The data should be printed again, exactly.

=== Data segment ===
[Start of Attachment]

[PET-OMAD-S (machine-learned potential)] HfNb₅C₄ in P-1, neutral C monovacancy (V(C)) (next to 1 Hf and 5 Nb), 30-atom simulation cell, with respect to the elemental phases: formation energy = 2.39 eV
[SevenNet-0 (machine-learned potential)] BaCa2La3Ge3Sn3 in C2: shear modulus (Hill average) = 14.23 GPa, Young's modulus (Hill average) = 38.49 GPa, highest zone-centre vibration of the computed cell = 140.0 cm⁻¹, energy of mixing from CaLaGeSn and BaLaGeSn in the Amm2 structure = 7.973 meV/atom, Poisson's ratio (Hill average) = 0.352, longitudinal speed of sound in a polycrystal = 3.370 km/s
[hybrid DFT (HSE06)] Cd₄S₃Se in P-4m2, neutral Cd monovacancy (V(Cd)) (next to 2 S and 2 Se), 32-atom simulation cell, with respect to the elemental phases (remark: doubtful: it includes the strain energy of another functional's geometry): formation energy = 4.68 eV
[DFT (r2SCAN)] ZrAuZn2 in F-43m, (110) surface, 9.1 Å film: work function = 4.40 eV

[End of Attachment]

=== Solution ===
[PET-OMAD-S (machine-learned potential)] HfNb₅C₄ in P-1, neutral C monovacancy (V(C)) (next to 1 Hf and 5 Nb), 30-atom simulation cell, with respect to the elemental phases: formation energy = 2.39 eV
[SevenNet-0 (machine-learned potential)] BaCa2La3Ge3Sn3 in C2: shear modulus (Hill average) = 14.23 GPa, Young's modulus (Hill average) = 38.49 GPa, highest zone-centre vibration of the computed cell = 140.0 cm⁻¹, energy of mixing from CaLaGeSn and BaLaGeSn in the Amm2 structure = 7.973 meV/atom, Poisson's ratio (Hill average) = 0.352, longitudinal speed of sound in a polycrystal = 3.370 km/s
[hybrid DFT (HSE06)] Cd₄S₃Se in P-4m2, neutral Cd monovacancy (V(Cd)) (next to 2 S and 2 Se), 32-atom simulation cell, with respect to the elemental phases (remark: doubtful: it includes the strain energy of another functional's geometry): formation energy = 4.68 eV
[DFT (r2SCAN)] ZrAuZn2 in F-43m, (110) surface, 9.1 Å film: work function = 4.40 eV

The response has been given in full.